Instructions for the task >> Within the entries below, find the portion that opens with the line containing "Calculations on Ga1" and closes with the line containing "meta-GGA | 1.70 |". Retype that portion exactly and only.

Extracted records >>
:::::

Te in the Al matrix (T = 700 K) by ML-r2SCAN meta-GGA → grain-boundary segregation free energy ΔG_seg -1.1 eV
Ca7Y7GaNi8F54 (P-1) by ML-r²SCAN+U → B_0 79 GPa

Properties predicted by machine learning for materials that may not exist

Calculations on triclinic MgCoN4O12 in P1 with ML-r2SCAN+U yield a logarithmic volume derivative of the magnetic moment of -0.03.
Calculations on triclinic CuGaAlF7 in P-1 with ML-r2SCAN yield a logarithmic volume derivative of the magnetic moment of 0.01.
With ML-r2SCAN+U, we obtain for cubic K2ZnNiF6 in Fm-3m a logarithmic volume derivative of the magnetic moment of -0.01.
Calculations on orthorhombic MgMnC2 in Amm2 with ML-r2SCAN yield a logarithmic volume derivative of the magnetic moment of 0.84.
With ML-r2SCAN, we obtain for monoclinic Cd2GdRuO6 in P21/c a logarithmic volume derivative of the magnetic moment of 0.04.
With ML-r2SCAN, we obtain for rhombohedral CuAlF6 in R-3 a logarithmic volume derivative of the magnetic moment of -0.07.
With ML-r2SCAN, we obtain for monoclinic Y2MoMnSi2C in Cm a logarithmic volume derivative of the magnetic moment of 2.05.
With ML-r2SCAN+U, we obtain for CuMgZnF6 in P-6m2 a logarithmic volume derivative of the magnetic moment of 0.03.
Calculations on orthorhombic ZnMn11O16 in C222 with ML-r2SCAN+U+rVV10 yield a logarithmic volume derivative of the magnetic moment of 0.18.
With ML-r2SCAN, we obtain for BaCuSe2 in P4/nmm a logarithmic volume derivative of the magnetic moment of 0.65.
With ML-r2SCAN, we obtain for orthorhombic Ni5Ag3 in Cmmm a logarithmic volume derivative of the magnetic moment of 1.11.
With ML-r2SCAN, we obtain for Mg3CoAl3Ge2 in P-62m a logarithmic volume derivative of the magnetic moment of 4.27.
With ML-r2SCAN, we obtain for tetragonal Ni9ZnIn2 in P4/mmm a logarithmic volume derivative of the magnetic moment of 1.05.
With ML-r2SCAN+U, we obtain for monoclinic Li2Mn3V3O12 in C2/c a logarithmic volume derivative of the magnetic moment of 0.11.
Calculations on triclinic VAs2O2F4 in P1 with ML-r2SCAN+U yield a logarithmic volume derivative of the magnetic moment of 0.03.
Calculations on monoclinic ordered MnSe1.5S0.5 in Pm with ML-r2SCAN+rVV10 yield a logarithmic volume derivative of the magnetic moment of 0.31.
Calculations on hexagonal Tb3MnPdC3N3 in P63/m with ML-r2SCAN (remark: 4f moments left out) yield a logarithmic volume derivative of the magnetic moment of 0.88.
Calculations on cubic KNiH3 in Pm-3m with ML-r2SCAN yield a logarithmic volume derivative of the magnetic moment of 1.06.
Calculations on rhombohedral MnCoSnO5 in R3m with ML-r2SCAN+U yield a logarithmic volume derivative of the magnetic moment of 0.40.
With ML-r2SCAN, we obtain for Co4FeGe3 in P-31m a logarithmic volume derivative of the magnetic moment of 0.76.
Calculations on triclinic MnCr2MoO6 in P1 with ML-r2SCAN+U yield a logarithmic volume derivative of the magnetic moment of 0.28.
Calculations on triclinic C14Li8Si2MoN12 in P-1 with ML-r2SCAN+rVV10 yield a logarithmic volume derivative of the magnetic moment of 0.13.
With ML-r2SCAN, we obtain for orthorhombic Er4Ir3RuC6 in Pmn21 (remark: 4f moments left out) a logarithmic volume derivative of the magnetic moment of 3.41.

* Sc13Ge2Te4C3S4 in R-3m: ML-DFT (r2SCAN) rms Fermi velocity 3.45 ×10⁵ m/s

Values estimated by a neural network for materials that may not exist (not simulated directly)

With ML-r2SCAN+U, we obtain for Co1 F6 Nb1(001) (I4/mmm, tetragonal) a surface energy of 0.28 J/m².
Calculations on Ga1 Te2 Tl1(10-1) (C2, monoclinic) with ML-DFT-r2SCAN yield a surface energy of 0.19 J/m².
1. Zr7Au3N2 [Cmmm, no. 65]: ML-r2SCAN elastic constant (C13) 111 GPa
2. Mn2PtAl3 [P4/mmm, no. 123]: ML-r2SCAN elastic constant (C13) 97 GPa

Values estimated by a neural network for materials that may not exist (not simulated directly):

* a-SiO2/a-HfO2 (oxide layer: 50% Lu + 50% Y): ML-r²SCAN (remark: a learned potential made the glass; this method failed a lab check; the HfO2 is largely crystalline) threshold voltage shift -0.312 V
* NbNi3 on O-terminated diamond(111): ML-r²SCAN interfacial energy σ -3.39 J m⁻²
| Crystal | Space group | Case | Method | Formation energy of a close antisite pair [eV] |
|---|---|---|---|---|
| (H$_3$O)$_2$MgHf$_2$(VO$_4$)$_6$·2H$_2$O | P1 | Mg and Hf on each other's sites, charge: 0 | ML-r2SCAN+rVV10 | 0.47 |
| Cs$_6$AlRe$_5$O$_{20}$ | C2/c | Re and Al on each other's sites, charge: 0 | ML-r2SCAN meta-GGA | 2.03 |
| rutile tellurium dioxide | - | O and Te on each other's sites, charge: 0 | ML-r2SCAN+U | 4.96 |
| TiIrSi | P-62m | Ti and Ir on each other's sites, charge: 0 | ML-r2SCAN meta-GGA | 1.40 |
| ErScSi | P3m1 | Er and Sc on each other's sites, charge: 0 | ML-r2SCAN meta-GGA | 0.19 |
| FeVW$_6$Se$_{16}$ | Amm2 | Fe and W on each other's sites, charge: 0 | ML-r2SCAN meta-GGA | 2.14 |
| BaTiPb$_3$O$_9$ | P-6c2 | Pb and Ti on each other's sites, charge: 0 | ML-r2SCAN meta-GGA | 0.45 |
| TaV | Fd-3m | Ta and V on each other's sites, charge: 0 | ML-r2SCAN meta-GGA | 0.32 |
| PtAgBi | F-43m | Bi and Pt on each other's sites, charge: 0 | ML-r2SCAN meta-GGA | 1.93 |
| tetragonal TbPd₂Si₂ | I4/mmm | Pd/Si site exchange, charge: 0 | ML-r2SCAN meta-GGA | 1.70 |
| ScNi4Si | Cmmm | Si and Sc on each other's sites, charge: 0 | ML-r2SCAN meta-GGA | 2.29 |
| indium arsenate (InAsO$_4$) | C2/m | In and As on each other's sites, charge: 0 | ML-r2SCAN meta-GGA | 3.38 |
| Y$_8$In$_{10}$Ag$_3$W | Pmmn | Ag and W on each other's sites, charge: 0 | ML-r2SCAN meta-GGA | 0.41 |
| Sr$_2$AlSbO$_6$ | C2/m | Al and Sb on each other's sites, charge: 0 | ML-r2SCAN+U | 1.17 |
| Sc6Si5 | Ibam | Si and Sc on each other's sites, charge: 0 | ML-r2SCAN meta-GGA | 3.28 |
| Ca$_4$Mg$_{11}$Sc$_4$Co$_6$Ag$_5$ | P4mm | Co and Mg on each other's sites, charge: 0 | ML-r2SCAN meta-GGA | 0.34 |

:::::

Finished exercise >>
Calculations on Ga1 Te2 Tl1(10-1) (C2, monoclinic) with ML-DFT-r2SCAN yield a surface energy of 0.19 J/m².
1. Zr7Au3N2 [Cmmm, no. 65]: ML-r2SCAN elastic constant (C13) 111 GPa
2. Mn2PtAl3 [P4/mmm, no. 123]: ML-r2SCAN elastic constant (C13) 97 GPa

Values estimated by a neural network for materials that may not exist (not simulated directly):

* a-SiO2/a-HfO2 (oxide layer: 50% Lu + 50% Y): ML-r²SCAN (remark: a learned potential made the glass; this method failed a lab check; the HfO2 is largely crystalline) threshold voltage shift -0.312 V
* NbNi3 on O-terminated diamond(111): ML-r²SCAN interfacial energy σ -3.39 J m⁻²
| Crystal | Space group | Case | Method | Formation energy of a close antisite pair [eV] |
|---|---|---|---|---|
| (H$_3$O)$_2$MgHf$_2$(VO$_4$)$_6$·2H$_2$O | P1 | Mg and Hf on each other's sites, charge: 0 | ML-r2SCAN+rVV10 | 0.47 |
| Cs$_6$AlRe$_5$O$_{20}$ | C2/c | Re and Al on each other's sites, charge: 0 | ML-r2SCAN meta-GGA | 2.03 |
| rutile tellurium dioxide | - | O and Te on each other's sites, charge: 0 | ML-r2SCAN+U | 4.96 |
| TiIrSi | P-62m | Ti and Ir on each other's sites, charge: 0 | ML-r2SCAN meta-GGA | 1.40 |
| ErScSi | P3m1 | Er and Sc on each other's sites, charge: 0 | ML-r2SCAN meta-GGA | 0.19 |
| FeVW$_6$Se$_{16}$ | Amm2 | Fe and W on each other's sites, charge: 0 | ML-r2SCAN meta-GGA | 2.14 |
| BaTiPb$_3$O$_9$ | P-6c2 | Pb and Ti on each other's sites, charge: 0 | ML-r2SCAN meta-GGA | 0.45 |
| TaV | Fd-3m | Ta and V on each other's sites, charge: 0 | ML-r2SCAN meta-GGA | 0.32 |
| PtAgBi | F-43m | Bi and Pt on each other's sites, charge: 0 | ML-r2SCAN meta-GGA | 1.93 |
| tetragonal TbPd₂Si₂ | I4/mmm | Pd/Si site exchange, charge: 0 | ML-r2SCAN meta-GGA | 1.70 |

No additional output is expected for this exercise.